Only the lines from the one containing "Al 5.702 -3.833 15.095" through the last line below should be written out, exactly and with both ends kept.
■ ■ ■ ■
Relaxed structures from a DFT study of the Nb adatom on Al-terminated D022 Al3Nb(001)

They can include metastable forms and reference structures, such as a clean host or a free molecule. Learned potentials proposed many of the starting structures, and made any amorphous part.

A slab (Al64Nb17), relaxed in r2SCAN with the first 32 atoms held:
81
Lattice="7.669 -7.669 0 7.669 7.669 0 0 0 24" pbc="T T F"
Al 7.669 -5.752 6.5
Al 5.752 -3.834 6.5
Al 9.586 -3.835 6.5
Al 3.834 -1.917 6.5
Al 7.669 -1.917 6.5
Al 11.504 -1.917 6.5
Al 1.917 0 6.5
Al 5.752 0 6.5
Al 9.586 0 6.5
Al 13.421 0 6.5
Al 3.834 1.917 6.5
Al 7.669 1.917 6.5
Al 11.504 1.917 6.5
Al 5.752 3.834 6.5
Al 9.586 3.835 6.5
Al 7.669 5.752 6.5
Nb 5.752 -5.752 8.645
Al 3.834 -3.834 8.645
Al 7.669 -3.835 8.645
Nb 1.917 -1.917 8.645
Nb 5.752 -1.917 8.645
Nb 9.586 -1.917 8.645
Al 0 0 8.645
Al 3.834 0 8.645
Al 7.669 0 8.645
Al 11.504 0 8.645
Nb 1.917 1.917 8.645
Nb 5.752 1.917 8.645
Nb 9.586 1.917 8.645
Al 3.835 3.834 8.645
Al 7.669 3.835 8.645
Nb 5.752 5.752 8.645
Al 7.673 -5.752 10.819
Al 9.585 -3.851 10.814
Al 5.75 -3.837 10.808
Al 3.839 -1.907 10.79
Al 7.664 -1.92 10.8
Al 11.508 -1.928 10.79
Al 1.917 0.016 10.814
Al 5.753 0.009 10.792
Al 9.593 -0.007 10.788
Al 13.419 0.003 10.809
Al 3.827 1.917 10.821
Al 7.679 1.917 10.793
Al 11.506 1.917 10.801
Al 5.753 3.826 10.792
Al 9.593 3.842 10.788
Al 7.664 5.754 10.801
Nb 3.827 -3.813 12.937
Al 1.921 -1.907 12.929
Al 5.75 -1.903 12.932
Al 9.59 -1.928 12.929
Nb 7.69 0.009 12.931
Nb 11.496 -0.021 12.937
Al 9.613 1.917 12.924
Nb 7.69 3.825 12.931
Al 5.749 5.737 12.932
Al 5.757 -5.752 13.004
Nb 7.655 -3.822 12.974
Nb 3.841 0.01 12.964
Nb 15.324 -0.012 12.974
Al 5.761 1.917 12.961
Nb 3.841 3.824 12.965
Al 9.552 -5.752 13.164
Al 11.423 -1.956 15.019
Al 3.756 -1.879 15.018
Al 7.742 -1.877 15.042
Al 5.782 -0.07 15.037
Al 9.633 0.081 15.045
Al 9.633 3.754 15.046
Al 5.782 3.905 15.037
Al 7.742 5.713 15.043
Al 9.549 -3.883 15.081
Al 5.705 -3.67 15.111
Al 13.371 -0.166 15.113
Al 1.882 0.048 15.08
Al 7.63 1.917 15.052
Al 11.721 1.918 15.11
Al 3.942 1.918 15.205
Nb 7.41 -5.754 15.293
Al 9.554 -5.753 16.878

A slab (Al64Nb17), relaxed in r2SCAN with the first 32 atoms held:
81
Lattice="7.669 -7.669 0 7.669 7.669 0 0 0 24" pbc="T T F"
Al 7.669 -5.752 6.5
Al 5.752 -3.834 6.5
Al 9.586 -3.835 6.5
Al 3.834 -1.917 6.5
Al 7.669 -1.917 6.5
Al 11.504 -1.917 6.5
Al 1.917 0 6.5
Al 5.752 0 6.5
Al 9.586 0 6.5
Al 13.421 0 6.5
Al 3.834 1.917 6.5
Al 7.669 1.917 6.5
Al 11.504 1.917 6.5
Al 5.752 3.834 6.5
Al 9.586 3.835 6.5
Al 7.669 5.752 6.5
Nb 5.752 -5.752 8.645
Al 3.834 -3.834 8.645
Al 7.669 -3.835 8.645
Nb 1.917 -1.917 8.645
Nb 5.752 -1.917 8.645
Nb 9.586 -1.917 8.645
Al 0 0 8.645
Al 3.834 0 8.645
Al 7.669 0 8.645
Al 11.504 0 8.645
Nb 1.917 1.917 8.645
Nb 5.752 1.917 8.645
Nb 9.586 1.917 8.645
Al 3.835 3.834 8.645
Al 7.669 3.835 8.645
Nb 5.752 5.752 8.645
Al 7.665 -5.752 10.819
Al 5.753 -3.851 10.814
Al 9.588 -3.838 10.808
Al 3.831 -1.928 10.79
Al 7.675 -1.92 10.801
Al 11.5 -1.907 10.79
Al 1.919 0.003 10.808
Al 5.746 -0.007 10.788
Al 9.585 0.009 10.792
Al 13.422 0.016 10.814
Al 3.833 1.917 10.801
Al 7.66 1.917 10.793
Al 11.511 1.917 10.821
Al 5.746 3.842 10.788
Al 9.585 3.826 10.792
Al 7.675 5.754 10.801
Nb 11.511 -3.813 12.937
Al 5.748 -1.928 12.929
Al 9.589 -1.903 12.932
Al 13.417 -1.907 12.929
Nb 3.842 -0.021 12.937
Nb 7.649 0.009 12.931
Al 5.726 1.917 12.925
Nb 7.649 3.825 12.932
Al 9.589 5.737 12.932
Al 9.581 -5.752 13.005
Nb 7.683 -3.823 12.974
Nb 0.014 -0.012 12.974
Nb 11.498 0.01 12.965
Al 9.577 1.917 12.961
Nb 11.498 3.824 12.965
Al 5.786 -5.752 13.164
Al 3.913 -1.956 15.018
Al 7.598 -1.879 15.042
Al 11.581 -1.879 15.018
Al 9.556 -0.07 15.036
Al 5.705 0.078 15.046
Al 5.705 3.756 15.046
Al 9.556 3.904 15.037
Al 7.598 5.713 15.043
Al 5.788 -3.882 15.08
Al 9.634 -3.672 15.11
Al 1.966 -0.163 15.11
Al 13.457 0.047 15.08
Al 3.621 1.917 15.109
Al 7.707 1.917 15.053
Al 11.396 1.917 15.204
Nb 7.927 -5.753 15.293
Al 5.784 -5.752 16.877

A slab (Al64Nb17), relaxed in r2SCAN with the first 32 atoms held:
81
Lattice="7.669 -7.669 0 7.669 7.669 0 0 0 24" pbc="T T F"
Al 7.669 -5.752 6.5
Al 5.752 -3.834 6.5
Al 9.586 -3.835 6.5
Al 3.834 -1.917 6.5
Al 7.669 -1.917 6.5
Al 11.504 -1.917 6.5
Al 1.917 0 6.5
Al 5.752 0 6.5
Al 9.586 0 6.5
Al 13.421 0 6.5
Al 3.834 1.917 6.5
Al 7.669 1.917 6.5
Al 11.504 1.917 6.5
Al 5.752 3.834 6.5
Al 9.586 3.835 6.5
Al 7.669 5.752 6.5
Nb 5.752 -5.752 8.645
Al 3.834 -3.834 8.645
Al 7.669 -3.835 8.645
Nb 1.917 -1.917 8.645
Nb 5.752 -1.917 8.645
Nb 9.586 -1.917 8.645
Al 0 0 8.645
Al 3.834 0 8.645
Al 7.669 0 8.645
Al 11.504 0 8.645
Nb 1.917 1.917 8.645
Nb 5.752 1.917 8.645
Nb 9.586 1.917 8.645
Al 3.835 3.834 8.645
Al 7.669 3.835 8.645
Nb 5.752 5.752 8.645
Al 7.669 -5.746 10.81
Al 5.757 -3.834 10.81
Al 9.581 -3.834 10.809
Al 3.833 -1.919 10.796
Al 7.669 -1.923 10.809
Al 11.505 -1.919 10.796
Al 1.915 -0.001 10.796
Al 5.754 0.001 10.796
Al 9.585 0.001 10.796
Al 13.423 -0.001 10.796
Al 3.836 1.919 10.796
Al 7.669 1.918 10.801
Al 11.502 1.919 10.796
Al 5.753 3.834 10.801
Al 9.585 3.834 10.802
Al 7.669 5.751 10.802
Nb 3.835 0 12.898
Nb 11.504 0 12.899
Nb 3.836 -3.834 12.983
Nb 7.669 -3.834 12.96
Al 1.925 -1.909 12.963
Al 5.746 -1.911 12.961
Al 9.592 -1.911 12.961
Al 13.413 -1.909 12.962
Nb 0 0.001 12.983
Nb 7.669 -0.001 12.982
Al 1.923 1.911 12.961
Al 5.744 1.909 12.962
Al 9.594 1.909 12.962
Al 13.415 1.911 12.961
Nb 3.833 3.835 12.982
Nb 7.669 3.834 12.952
Al 7.668 -5.801 15.095
Al 5.702 -3.833 15.095
Al 9.636 -3.836 15.095
Al 3.832 -1.872 15.059
Al 7.671 -1.867 15.095
Al 11.504 -1.873 15.059
Al 1.962 0 15.059
Al 5.707 0.001 15.058
Al 9.631 0.003 15.058
Al 13.376 -0.003 15.059
Al 3.837 1.873 15.058
Al 7.668 1.917 15.07
Al 11.503 1.873 15.059
Al 5.752 3.835 15.071
Al 9.586 3.833 15.071
Al 7.67 5.751 15.072
Nb 7.669 -3.834 16.75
■ ■ ■ ■
= Answer for the task =
Al 5.702 -3.833 15.095
Al 9.636 -3.836 15.095
Al 3.832 -1.872 15.059
Al 7.671 -1.867 15.095
Al 11.504 -1.873 15.059
Al 1.962 0 15.059
Al 5.707 0.001 15.058
Al 9.631 0.003 15.058
Al 13.376 -0.003 15.059
Al 3.837 1.873 15.058
Al 7.668 1.917 15.07
Al 11.503 1.873 15.059
Al 5.752 3.835 15.071
Al 9.586 3.833 15.071
Al 7.67 5.751 15.072
Nb 7.669 -3.834 16.75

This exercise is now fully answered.